• **Task description**: Reading the records below, how many lines contain "reflectance"? Respond with a number and nothing else.

Segment Start: The data

r2SCAN gives ordered Na2Ba0.25Sr0.75 [#156] a PDOS(E_F) of barium 5d orbitals per eV per atom of Ba of 1.50 and a PDOS(E_F) of strontium 4d orbitals per eV per atom of Sr of 0.94.
r2SCAN predicts that Ca5Al2Ge2N8 [Pbcn] has an elastic constant C11 of 227 GPa, an elastic constant C12 of 89.4 GPa, an elastic constant C13 of 61.0 GPa, an elastic constant C22 of 245 GPa, an elastic constant C23 of 69.4 GPa and an elastic constant C33 of 240 GPa.
r²SCAN+U predicts that Ca6MnO8 (calcium manganese oxide) [#225] has a distance between the nearest manganese and oxygen atoms of 1.97 Å and a distance between the nearest calcium and oxygen atoms of 2.34 Å.
r2SCAN predicts that Sr2Pt6GaB (strontium platinum gallium boride) [#166] (remark: metallic, and in good metals electrons carry most of the heat) has a bulk/shear modulus ratio of 2.95, a longitudinal sound velocity v_L of 3.93 km s⁻¹, a speed of sound (transverse waves) of 1.90 km s⁻¹, a Debye sound velocity v_D of 2.13 km s⁻¹, a Debye temperature of 240 K and a minimal lattice thermal conductivity (k_min) of 0.61 W/(m·K).
HSE06 predicts that C10H11N3OS [P-1] has a computed smallest direct band-gap energy E_g,dir of 3.69 eV and a computed band gap in the presence of spin-orbit coupling of 3.65 eV.
r²SCAN+U+rVV10 gives FeTeBr7 [#1] a hole eff. mass (20° from [110]) of 2.3 m0, a hole eff. mass (4° from [1−10]) of 4.6 m0 and an effective mass of holes in the c direction of 10 m0.
r2SCAN predicts that intermetallic K3AuSn4 [#59] has a distance between the nearest gold and tin atoms of 2.79 Å and a distance between the nearest potassium and gold atoms of 3.36 Å.
r2SCAN predicts that Hf3Ru4Ga [R-3m] has an interband ε_2 at 0.5 eV of 27, an interband ε_2 at 0.75 eV of 14, an interband ε_2 at 1 eV of 11, an interband ε_2 at 1.25 eV of 17, an interband ε_2 at 1.5 eV of 21 and an interband ε_2 at 2 eV of 17.
r2SCAN predicts that K2Cm2Ti3O10 [#139] has a density-of-states mass of conduction electrons of 1.2 m0, an effective density of states for electrons at T = 300 K of 3.2e+19 cm⁻³, a gap to the next-higher conduction band in the same spin channel of 0.11 eV, an effective mass (holes) of 5.0 m0, an effective hole mass for density of states calculations of 6.5 m0 and an effective density of states at the valence band edge at 300 K of 4.1e+20 cm⁻³.
r2SCAN gives RbGdW2O8 (rubidium gadolinium tungsten oxide) [#15] a Néel temperature T_N of 0.46 K, a mean-field ordering temperature of 0.87 K, a paramagnetic Curie temperature θ_p of -0.79 K, a bandwidth of the spin-wave dispersion of 0.071 meV, a maximum spin-wave velocity of 0.036 km s⁻¹ and a velocity of the slowest spin waves of 0.02 km s⁻¹.
r2SCAN predicts that BaUO6PF [#14] has a density-of-states mass of conduction electrons of 43 m0, an effective density of states for electrons at T = 300 K of 7.1e+21 cm⁻³, an energy separation between the two lowest conduction bands of 0.00 eV, an effective mass (holes) of 8.3 m0, an effective hole mass for density of states calculations of 10 m0 and an effective density of states at the valence band edge at 300 K of 8.3e+20 cm⁻³.
r2SCAN predicts that Hf8C5N3 [#166] has a shear modulus of 204 GPa, a Young's modulus E of 485 GPa, a ν of 0.19, a mass per unit volume of 13.1 g/cm³, a B of 260 GPa and an A_U of 0.01.
r²SCAN+rVV10 shifted to the HSE06 gap predicts that RuAg2Br4F2 [#12] has a refractive index (589 nm, 31° from c) of 2.43, a refractive index at 589 nm for light polarized at 33° to a of 2.75 and an index of refraction for b-polarized light (589 nm) of 3.01.
r²SCAN+rVV10 predicts that C8H8BrNO2 [P21/c] has an electric field gradient (EFG) V_zz at nitrogen nuclei of -9.79 ×10²¹ V/m², a (V_xx − V_yy)/V_zz at the N site of 0.26, a N quadrupolar coupling constant C_Q (absolute value) of 4.84 MHz, a highest ν_NQR(N) of 3.95 MHz, an electric field gradient (EFG) V_zz at bromine nuclei of 73.2 ×10²¹ V/m² and a (V_xx − V_yy)/V_zz at the Br site of 0.16.
r²SCAN+rVV10 gives CsCd4As3 (cesium cadmium arsenide) [#123] an electric field gradient (EFG) V_zz at cesium nuclei of -0.21 ×10²¹ V/m², a (V_xx − V_yy)/V_zz at the Cs site of 0.00, a Cs quadrupolar coupling constant C_Q (absolute value) of 0.017 MHz, a highest ν_NQR(Cs) of 0.004 MHz, an electric field gradient (EFG) V_zz at cadmium nuclei of -9.19 ×10²¹ V/m² and a (V_xx − V_yy)/V_zz at the Cd site of 0.54.
r2SCAN gives intermetallic LaPd2Sn [#62] a bare intraband plasma frequency ħω_p of 2.04 eV, a minimum unscreened ħω_p over polarizations of 1.53 eV, a lowest plasmon frequency of 11.48 eV, a LSPR quality factor −ε′/ε″ (λ = 633 nm) of 0.04, an α_s (opaque sample) of 46 % and a light transmittance τ_v of a 10 nm layer of 26 %.
r2SCAN gives LiCaMnH8 (lithium calcium manganese hydride) [#82] an ab-plane effective electron mass of 1.8 m0 and an electron effective mass along the c axis of 1.2 m0.
r²SCAN+rVV10 shifted to the HSE06 gap gives C6H4Br2 [#14] a long-wavelength refractive index of 1.85, an electronic part of the relative permittivity (ε_el) of 3.43, a RI at 589 nm of 1.90, an optical anisotropy Δn in the long-wavelength limit of 0.335, a refractive-index anisotropy at 589 nm of 0.371 and a V-number of 24.
r2SCAN gives intermetallic Nb2MoSn [#131] (remark: metallic, and in good metals electrons carry most of the heat) an electronic thermal conductivity from the Wiedemann–Franz law at 300 K of 7.1 W/(m·K), a bulk/shear modulus ratio of 2.25, a longitudinal sound velocity v_L of 5.72 km s⁻¹, a speed of sound (transverse waves) of 3.02 km s⁻¹, a Debye sound velocity v_D of 3.38 km s⁻¹, a Debye temperature of 385 K and a minimal lattice thermal conductivity (k_min) of 0.96 W/(m·K).
r2SCAN gives intermetallic Ca2ZrRh3 [#65] a distance between the nearest zirconium and rhodium atoms of 2.72 Å and a distance between the nearest calcium and rhodium atoms of 2.83 Å.
r²SCAN+U gives FrCrMo2O8 [P-3m1] a maximum spin moment within an atomic sphere of 2.37 μ_B.
r²SCAN+rVV10 gives Y3AlTe6 (yttrium aluminum telluride) [#36] an average volume per atom of 32.2 Å^3/atom.
r²SCAN+rVV10 gives Rb3La3NpS8 (rubidium lanthanum neptunium sulfide) [#166] an E_hull of 42 meV/atom, an E_coh of 5.08 eV atom⁻¹, a mass per unit volume of 4.07 g/cm³ and a SOC-corrected formation energy of -2.110 eV atom⁻¹.
r²SCAN+rVV10 gives C14H12N4O5 [#2] an energy separation between the two highest valence bands of 0.06 eV.
r2SCAN predicts that intermetallic Y5MgIn6 [#71] has an electric field gradient (EFG) V_zz at magnesium nuclei of -1.00 ×10²¹ V/m², a (V_xx − V_yy)/V_zz at the Mg site of 0.45, a Mg quadrupolar coupling constant C_Q (absolute value) of 4.80 MHz and a highest ν_NQR(Mg) of 1.39 MHz.
r2SCAN gives intermetallic TbAl3 [#166] a density of electronic states at ε_F of 0.27 per eV per atom.
r2SCAN gives intermetallic Sr3Ag2 [#127] a plasma frequency of 2.57 eV, a root-mean-square Fermi velocity of 3.34 ×10⁵ m/s, a product of resistivity and mean free path of 27.9 ×10⁻¹⁶ Ω m², a lowest free-carrier plasma energy of 2.46 eV, a maximum plasma frequency of 2.77 eV and a ρλ product along the best axis of 26.8 ×10⁻¹⁶ Ω m².
r2SCAN gives NdPtIn [P-62m] an average volume per atom of 23.1 Å^3/atom.
r2SCAN predicts that Co7Zn [Fm-3m] has a 450 nm reflectance of 52 %, a 550 nm reflectance of 61 %, a 633 nm reflectance of 67 % and a 650 nm reflectance of 67 %.
r2SCAN predicts that intermetallic Sc3CuAu2Zn3 [#189] has a bandwidth of hyperbolic dispersion of 0.00 eV and an absorptive part ε_2 of the interband dielectric function averaged from 800 to 2500 nm of 35.
r2SCAN predicts that HfZr9Zn2 [P4/mmm] has a 450 nm reflectance of 56 %, a 550 nm reflectance of 59 %, a 633 nm reflectance of 61 % and a 650 nm reflectance of 62 %.
r2SCAN predicts that intermetallic CaMg2Zn3 [#194] has a (ρλ)_max (worst transport axis) of 16.5 ×10⁻¹⁶ Ω m².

Segment End: The data

• **Result of this exercise**: 2